## TASK INSTRUCTIONS
Begin with the first line of the entries below. Copy each line exactly, stopping after the one that contains "NbTa2W3, P-3m1, -, DFT-PBEsol, average".
MATERIALS PROVIDED section start
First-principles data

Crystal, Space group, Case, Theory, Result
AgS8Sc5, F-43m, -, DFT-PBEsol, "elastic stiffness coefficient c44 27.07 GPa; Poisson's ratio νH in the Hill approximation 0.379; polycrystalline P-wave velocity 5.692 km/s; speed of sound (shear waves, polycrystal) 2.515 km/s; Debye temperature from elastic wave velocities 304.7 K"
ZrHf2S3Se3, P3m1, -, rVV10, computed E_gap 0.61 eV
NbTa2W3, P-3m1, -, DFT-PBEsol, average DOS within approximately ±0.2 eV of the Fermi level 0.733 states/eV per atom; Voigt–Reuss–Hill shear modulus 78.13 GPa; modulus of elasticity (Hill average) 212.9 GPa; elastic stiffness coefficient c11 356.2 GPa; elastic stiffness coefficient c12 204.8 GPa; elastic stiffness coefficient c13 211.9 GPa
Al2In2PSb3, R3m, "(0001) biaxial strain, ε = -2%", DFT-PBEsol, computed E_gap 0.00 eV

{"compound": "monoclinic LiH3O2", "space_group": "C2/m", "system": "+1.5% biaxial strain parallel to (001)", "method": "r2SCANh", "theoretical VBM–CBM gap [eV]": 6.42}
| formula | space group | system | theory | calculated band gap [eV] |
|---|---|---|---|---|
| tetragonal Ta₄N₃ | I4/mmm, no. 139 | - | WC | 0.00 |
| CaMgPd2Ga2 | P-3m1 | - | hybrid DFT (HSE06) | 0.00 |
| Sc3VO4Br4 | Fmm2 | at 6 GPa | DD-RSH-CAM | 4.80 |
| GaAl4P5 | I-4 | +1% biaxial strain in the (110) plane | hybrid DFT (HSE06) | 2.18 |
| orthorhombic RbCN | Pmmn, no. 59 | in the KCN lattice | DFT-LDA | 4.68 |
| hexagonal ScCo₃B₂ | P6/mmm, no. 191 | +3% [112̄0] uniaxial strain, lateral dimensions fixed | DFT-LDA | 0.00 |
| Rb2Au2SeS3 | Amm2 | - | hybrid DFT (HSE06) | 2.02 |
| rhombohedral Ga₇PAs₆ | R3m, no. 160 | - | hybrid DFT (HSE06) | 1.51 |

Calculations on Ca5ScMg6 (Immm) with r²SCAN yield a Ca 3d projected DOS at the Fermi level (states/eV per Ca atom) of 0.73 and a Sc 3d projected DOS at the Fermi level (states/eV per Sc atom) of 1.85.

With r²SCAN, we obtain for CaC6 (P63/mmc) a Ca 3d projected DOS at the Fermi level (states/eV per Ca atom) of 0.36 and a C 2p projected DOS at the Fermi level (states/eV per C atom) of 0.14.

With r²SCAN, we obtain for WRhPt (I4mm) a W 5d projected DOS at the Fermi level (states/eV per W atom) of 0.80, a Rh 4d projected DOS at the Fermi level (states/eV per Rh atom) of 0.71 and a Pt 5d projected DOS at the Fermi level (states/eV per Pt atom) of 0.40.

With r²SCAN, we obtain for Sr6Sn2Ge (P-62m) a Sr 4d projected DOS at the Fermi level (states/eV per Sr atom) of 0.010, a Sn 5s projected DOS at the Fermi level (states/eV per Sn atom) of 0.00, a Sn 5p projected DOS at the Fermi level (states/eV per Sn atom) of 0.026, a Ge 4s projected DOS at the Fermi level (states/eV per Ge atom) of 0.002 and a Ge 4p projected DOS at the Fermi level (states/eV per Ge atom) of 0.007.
MATERIALS PROVIDED section end
## RESULT
First-principles data

Crystal, Space group, Case, Theory, Result
AgS8Sc5, F-43m, -, DFT-PBEsol, "elastic stiffness coefficient c44 27.07 GPa; Poisson's ratio νH in the Hill approximation 0.379; polycrystalline P-wave velocity 5.692 km/s; speed of sound (shear waves, polycrystal) 2.515 km/s; Debye temperature from elastic wave velocities 304.7 K"
ZrHf2S3Se3, P3m1, -, rVV10, computed E_gap 0.61 eV
NbTa2W3, P-3m1, -, DFT-PBEsol, average DOS within approximately ±0.2 eV of the Fermi level 0.733 states/eV per atom; Voigt–Reuss–Hill shear modulus 78.13 GPa; modulus of elasticity (Hill average) 212.9 GPa; elastic stiffness coefficient c11 356.2 GPa; elastic stiffness coefficient c12 204.8 GPa; elastic stiffness coefficient c13 211.9 GPa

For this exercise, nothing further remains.